> _Your instructions_:
Write out each line from the data below that includes the word "compound".

--- Data Enclosed Below ---

Estimates, from a fitted model

Each compound, then its ML-estimated band gap [electron-volts]
Nb2GeTe4 | 0.23
Li2In4GeSe3S6 | 2.66
KBi3O5 | 2.77
K2Fe2Re3N4Cl8 | 1.79
Sn0.8Co0.2O2 | 2.96
CuGa0.27In0.73Te2 | 1.07
GeO0.45Se0.55 | 1.58
AlAgGeTe4 | 0.95
HgSe3 | 1.53
CrC2(ON)2 | 3.24
BaTm6Si7O24 | 6.87
C4H19Cu19Hg7N4Se19 (Cmcm, #63) | 1.62
K4MnSb2S8 | 1.94
AgBiS0.98O0.02Se | 0.68
KMgH4SeO6F | 5.80
Bi2Se1.6Te1.4 | 0.24
Ne0.9O0.1 | 13.44
Zr0.9Ti0.1S2 | 1.52
EuS2 | 1.57
Ag2CdSiTe4 (I-4) | 1.43
Cu2CdSiSe4 | 1.93
TlCo0.9Cu0.1F3 (Pm-3m, #221) | 3.59
Na2Zn3(GeS4)2 | 3.18
LaZnPO0.5Se0.5 | 1.55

# Approximate values from a learned model for real and hypothetical materials (not first-principles results)

Task: estimate the ML-r²SCAN+rVV10 shifted to the HSE06 gap result for NaSbSnTe3 (space group P21/m).
Answer: 589 nm refractive index 5.18

Task: estimate the ML-r²SCAN shifted to the HSE06 gap result for aluminum fluoride (AlF3) (space group P21/m).
Answer: 589 nm refractive index 1.352

Q: What does ML-r²SCAN shifted to the HSE06 gap give for RhRuCl6 (space group P312)?
A: The 589 nm refractive index is 2.65.

Q: What does ML-r²SCAN+rVV10 shifted to the HSE06 gap give for K2UAlTe5 (space group P42/mmc)?
A: The 589 nm refractive index is 2.72.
compound  functional  VBO (film − the substrate) [eV]
Fm-3m ScN(100) on Ibam SiSe2(100)  ML-r²SCAN+rVV10 with HSE06 band edges  2.14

ML estimates for real and hypothetical materials (not simulated directly)

Formula	Space group	Theory	Remark	top zone-centre optical mode [1/cm]
Na3GaP2	Ibam	ML-r2SCAN+rVV10	without LO-TO splitting	330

| Formula | Functional | Remark | Mean coordination |
|---|---|---|---|
| Ti–Mo–Si glass (63 at.% Ti, 28 at.% Mo and 9 at.% Si) | ML-r²SCAN | a learned potential made the glass | 12.4 |
| Ge–Sb–Te–S glass (15 at.% Ge, 18 at.% Sb, 30 at.% Te and 37 at.% S) | ML-r²SCAN+rVV10 | a learned potential made the glass | 2.5 |
| Ni–P–N glass (76 at.% Ni, 2 at.% P and 22 at.% N) | ML-r²SCAN | a learned potential made the glass | 10.4 |
| Mo–Bi–Ni–Fe glass (62 at.% Mo, 16 at.% Bi, 12 at.% Ni and 10 at.% Fe) | ML-r²SCAN | a learned potential made the glass | 11.6 |
| Zr–Ni–Y glass (67 at.% Zr, 30 at.% Ni and 3 at.% Y) | ML-r²SCAN | a learned potential made the glass | 12.3 |
| amorphous Sb17Ag31Se52 | ML-r²SCAN+rVV10 | a learned potential made the glass | 4.3 |
| Si0.402C0.348N0.25:H glass (8 at.% H, 2.982 g/cc) | ML-r²SCAN+rVV10 | a learned potential made the glass; the potential biases the coordination | 3.7 |
| amorphous Ni70Zr12B18 | ML-r²SCAN | a learned potential made the glass | 11.7 |
| As–Sb–Se glass (22 at.% As, 28 at.% Sb and 50 at.% Se) | ML-r²SCAN+rVV10 | a learned potential made the glass | 2.6 |
| Cu–Zr–Al glass (39 at.% Cu, 35 at.% Zr and 26 at.% Al) | ML-r²SCAN | a learned potential made the glass | 12.0 |
| Ge–Sb–Se glass (37 at.% Ge, 16 at.% Sb and 47 at.% Se) | ML-r²SCAN+rVV10 | a learned potential made the glass | 2.9 |
| Ge–Te–Se glass (53 at.% Ge, 36 at.% Te and 11 at.% Se) | ML-r²SCAN+rVV10 | a learned potential made the glass | 3.1 |
| amorphous Ni66B12Zr9Si13 | ML-r²SCAN | a learned potential made the glass | 11.8 |
| La–B–C–O glass (7 at.% La, 29 at.% B, 55 at.% C and 9 at.% O, 2.273 g/cc) | ML-r²SCAN+rVV10 | a learned potential made the glass; the potential biases the coordination | 3.7 |
| amorphous Sb38Te33Se29 | ML-r²SCAN+rVV10 | a learned potential made the glass | 2.6 |
| Sb–Te–Se glass (7 at.% Sb, 47 at.% Te and 46 at.% Se) | ML-r²SCAN+rVV10 | a learned potential made the glass | 2.2 |
| Ge–As–Se glass (5 at.% Ge, 38 at.% As and 57 at.% Se) | ML-r²SCAN+rVV10 | a learned potential made the glass | 2.5 |
| Si–Se glass (7 at.% Si and 93 at.% Se) | ML-r²SCAN+rVV10 | a learned potential made the glass | 2.1 |
| Si–N–O glass (41 at.% Si, 53 at.% N and 6 at.% O, 2.454 g/cc) | ML-r²SCAN+rVV10 | a learned potential made the glass; the potential biases the coordination | 3.4 |
| TaAl glass (atomic ratio Ta:Al = 50:50) | ML-r²SCAN | a learned potential made the glass | 12.1 |
| In–Ge–Te glass (9 at.% In, 33 at.% Ge and 58 at.% Te) | ML-r²SCAN+rVV10 | a learned potential made the glass | 3.0 |
| amorphous Co78Nb12Si10 | ML-r²SCAN | a learned potential made the glass | 12.5 |
| Ge–As–Se–S glass (6 at.% Ge, 21 at.% As, 66 at.% Se and 7 at.% S) | ML-r²SCAN+rVV10 | a learned potential made the glass | 2.3 |
| Ti–Ni–P glass (14 at.% Ti, 13 at.% Ni and 73 at.% P) | ML-r²SCAN | a learned potential made the glass | 6.2 |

--- End of Enclosed Data ---

> _Written response_:
Each compound, then its ML-estimated band gap [electron-volts]
compound  functional  VBO (film − the substrate) [eV]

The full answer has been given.